*The problem*:
Begin at the top of the records and copy each line exactly. The line containing "unsure | 9.01 |" is the last one to include.

[Dataset entries]
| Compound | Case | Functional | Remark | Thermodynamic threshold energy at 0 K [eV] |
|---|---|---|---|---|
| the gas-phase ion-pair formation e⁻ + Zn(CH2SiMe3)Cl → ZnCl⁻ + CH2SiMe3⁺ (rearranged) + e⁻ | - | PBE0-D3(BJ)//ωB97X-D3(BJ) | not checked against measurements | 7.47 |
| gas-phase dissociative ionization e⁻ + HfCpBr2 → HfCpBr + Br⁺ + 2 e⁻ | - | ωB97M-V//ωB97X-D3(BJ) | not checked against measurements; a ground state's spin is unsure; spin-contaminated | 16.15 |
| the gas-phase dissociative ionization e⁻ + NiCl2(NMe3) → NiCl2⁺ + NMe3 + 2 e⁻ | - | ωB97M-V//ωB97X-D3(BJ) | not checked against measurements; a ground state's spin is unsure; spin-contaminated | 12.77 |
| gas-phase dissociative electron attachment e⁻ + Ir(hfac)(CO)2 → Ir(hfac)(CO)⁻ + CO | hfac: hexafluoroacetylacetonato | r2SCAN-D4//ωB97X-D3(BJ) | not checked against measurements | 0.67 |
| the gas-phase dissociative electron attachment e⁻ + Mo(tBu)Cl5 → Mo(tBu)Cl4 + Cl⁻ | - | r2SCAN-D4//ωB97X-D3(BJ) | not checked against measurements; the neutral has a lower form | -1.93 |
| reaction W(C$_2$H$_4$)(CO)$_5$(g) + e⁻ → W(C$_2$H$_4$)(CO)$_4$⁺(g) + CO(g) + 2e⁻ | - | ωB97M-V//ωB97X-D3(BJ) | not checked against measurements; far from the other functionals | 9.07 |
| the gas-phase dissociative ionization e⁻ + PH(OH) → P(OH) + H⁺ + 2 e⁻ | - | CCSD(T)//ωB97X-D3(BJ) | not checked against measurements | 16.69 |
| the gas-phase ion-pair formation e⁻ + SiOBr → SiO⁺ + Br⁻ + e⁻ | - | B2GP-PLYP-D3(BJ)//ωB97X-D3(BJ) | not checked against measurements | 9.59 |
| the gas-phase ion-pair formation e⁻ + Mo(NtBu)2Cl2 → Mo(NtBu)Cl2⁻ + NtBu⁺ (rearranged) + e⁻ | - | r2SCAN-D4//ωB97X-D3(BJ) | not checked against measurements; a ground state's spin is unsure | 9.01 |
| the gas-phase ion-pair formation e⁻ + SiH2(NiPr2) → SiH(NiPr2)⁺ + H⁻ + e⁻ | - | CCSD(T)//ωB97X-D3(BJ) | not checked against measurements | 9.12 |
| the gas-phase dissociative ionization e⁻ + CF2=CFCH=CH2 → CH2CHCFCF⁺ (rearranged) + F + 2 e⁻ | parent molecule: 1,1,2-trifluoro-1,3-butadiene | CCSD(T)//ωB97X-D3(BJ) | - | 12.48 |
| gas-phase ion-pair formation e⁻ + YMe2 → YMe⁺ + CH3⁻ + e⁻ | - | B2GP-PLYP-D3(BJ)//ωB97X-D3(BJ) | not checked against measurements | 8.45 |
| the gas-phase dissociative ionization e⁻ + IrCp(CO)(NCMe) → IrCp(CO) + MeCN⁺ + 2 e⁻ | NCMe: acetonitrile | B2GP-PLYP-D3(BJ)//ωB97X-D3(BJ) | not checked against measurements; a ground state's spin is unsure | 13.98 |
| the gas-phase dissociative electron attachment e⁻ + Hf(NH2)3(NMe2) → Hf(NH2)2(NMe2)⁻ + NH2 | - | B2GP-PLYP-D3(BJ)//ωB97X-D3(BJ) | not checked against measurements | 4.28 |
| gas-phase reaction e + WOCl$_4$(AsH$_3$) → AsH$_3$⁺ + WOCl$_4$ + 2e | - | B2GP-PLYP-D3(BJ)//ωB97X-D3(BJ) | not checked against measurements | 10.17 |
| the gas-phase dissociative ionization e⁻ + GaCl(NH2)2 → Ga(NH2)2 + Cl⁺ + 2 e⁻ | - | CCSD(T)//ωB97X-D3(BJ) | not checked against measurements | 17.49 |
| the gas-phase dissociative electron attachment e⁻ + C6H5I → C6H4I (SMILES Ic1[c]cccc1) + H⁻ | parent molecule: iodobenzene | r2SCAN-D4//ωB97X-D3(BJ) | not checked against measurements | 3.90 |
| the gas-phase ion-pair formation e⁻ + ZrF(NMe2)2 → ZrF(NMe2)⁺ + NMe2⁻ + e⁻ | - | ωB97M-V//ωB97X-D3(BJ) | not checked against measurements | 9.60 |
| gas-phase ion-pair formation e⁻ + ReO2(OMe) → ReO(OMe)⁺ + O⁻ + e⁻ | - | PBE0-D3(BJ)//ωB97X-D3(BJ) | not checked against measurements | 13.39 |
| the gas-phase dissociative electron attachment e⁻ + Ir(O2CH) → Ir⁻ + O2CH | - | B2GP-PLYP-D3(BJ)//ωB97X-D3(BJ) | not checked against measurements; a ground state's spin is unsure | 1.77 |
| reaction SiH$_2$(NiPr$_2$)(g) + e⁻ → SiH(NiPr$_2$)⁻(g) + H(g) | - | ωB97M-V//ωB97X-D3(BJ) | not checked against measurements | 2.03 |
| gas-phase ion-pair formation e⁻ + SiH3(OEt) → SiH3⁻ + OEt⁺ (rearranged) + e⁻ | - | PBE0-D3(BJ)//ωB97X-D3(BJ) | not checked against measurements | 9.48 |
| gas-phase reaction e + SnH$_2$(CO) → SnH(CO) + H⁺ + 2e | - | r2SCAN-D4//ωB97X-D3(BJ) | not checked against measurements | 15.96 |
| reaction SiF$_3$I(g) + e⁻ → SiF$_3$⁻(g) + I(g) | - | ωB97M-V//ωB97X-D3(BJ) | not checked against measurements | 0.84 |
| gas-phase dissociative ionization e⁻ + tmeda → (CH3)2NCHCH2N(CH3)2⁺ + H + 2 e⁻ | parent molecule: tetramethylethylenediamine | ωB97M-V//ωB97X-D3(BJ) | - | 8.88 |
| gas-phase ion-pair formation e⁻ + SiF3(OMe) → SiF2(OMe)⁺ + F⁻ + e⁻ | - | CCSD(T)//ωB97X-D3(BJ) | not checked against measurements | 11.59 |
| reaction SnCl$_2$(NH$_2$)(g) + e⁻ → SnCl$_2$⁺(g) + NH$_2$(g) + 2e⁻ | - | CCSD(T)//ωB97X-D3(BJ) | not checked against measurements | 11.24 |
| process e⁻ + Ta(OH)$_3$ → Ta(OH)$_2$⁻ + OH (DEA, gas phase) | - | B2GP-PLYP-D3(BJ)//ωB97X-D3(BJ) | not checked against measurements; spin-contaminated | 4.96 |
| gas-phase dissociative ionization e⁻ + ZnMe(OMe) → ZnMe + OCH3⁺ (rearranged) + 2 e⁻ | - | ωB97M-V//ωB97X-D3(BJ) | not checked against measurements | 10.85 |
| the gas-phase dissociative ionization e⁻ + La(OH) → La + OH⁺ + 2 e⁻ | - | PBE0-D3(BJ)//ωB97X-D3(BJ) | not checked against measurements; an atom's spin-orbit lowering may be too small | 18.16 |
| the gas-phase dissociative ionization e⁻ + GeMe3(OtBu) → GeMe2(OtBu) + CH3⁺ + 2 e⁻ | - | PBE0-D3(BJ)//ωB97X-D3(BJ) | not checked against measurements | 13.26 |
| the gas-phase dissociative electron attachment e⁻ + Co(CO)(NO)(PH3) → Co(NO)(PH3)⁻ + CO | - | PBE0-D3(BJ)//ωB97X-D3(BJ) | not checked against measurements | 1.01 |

*Answer for this exercise*:
| Compound | Case | Functional | Remark | Thermodynamic threshold energy at 0 K [eV] |
|---|---|---|---|---|
| the gas-phase ion-pair formation e⁻ + Zn(CH2SiMe3)Cl → ZnCl⁻ + CH2SiMe3⁺ (rearranged) + e⁻ | - | PBE0-D3(BJ)//ωB97X-D3(BJ) | not checked against measurements | 7.47 |
| gas-phase dissociative ionization e⁻ + HfCpBr2 → HfCpBr + Br⁺ + 2 e⁻ | - | ωB97M-V//ωB97X-D3(BJ) | not checked against measurements; a ground state's spin is unsure; spin-contaminated | 16.15 |
| the gas-phase dissociative ionization e⁻ + NiCl2(NMe3) → NiCl2⁺ + NMe3 + 2 e⁻ | - | ωB97M-V//ωB97X-D3(BJ) | not checked against measurements; a ground state's spin is unsure; spin-contaminated | 12.77 |
| gas-phase dissociative electron attachment e⁻ + Ir(hfac)(CO)2 → Ir(hfac)(CO)⁻ + CO | hfac: hexafluoroacetylacetonato | r2SCAN-D4//ωB97X-D3(BJ) | not checked against measurements | 0.67 |
| the gas-phase dissociative electron attachment e⁻ + Mo(tBu)Cl5 → Mo(tBu)Cl4 + Cl⁻ | - | r2SCAN-D4//ωB97X-D3(BJ) | not checked against measurements; the neutral has a lower form | -1.93 |
| reaction W(C$_2$H$_4$)(CO)$_5$(g) + e⁻ → W(C$_2$H$_4$)(CO)$_4$⁺(g) + CO(g) + 2e⁻ | - | ωB97M-V//ωB97X-D3(BJ) | not checked against measurements; far from the other functionals | 9.07 |
| the gas-phase dissociative ionization e⁻ + PH(OH) → P(OH) + H⁺ + 2 e⁻ | - | CCSD(T)//ωB97X-D3(BJ) | not checked against measurements | 16.69 |
| the gas-phase ion-pair formation e⁻ + SiOBr → SiO⁺ + Br⁻ + e⁻ | - | B2GP-PLYP-D3(BJ)//ωB97X-D3(BJ) | not checked against measurements | 9.59 |
| the gas-phase ion-pair formation e⁻ + Mo(NtBu)2Cl2 → Mo(NtBu)Cl2⁻ + NtBu⁺ (rearranged) + e⁻ | - | r2SCAN-D4//ωB97X-D3(BJ) | not checked against measurements; a ground state's spin is unsure | 9.01 |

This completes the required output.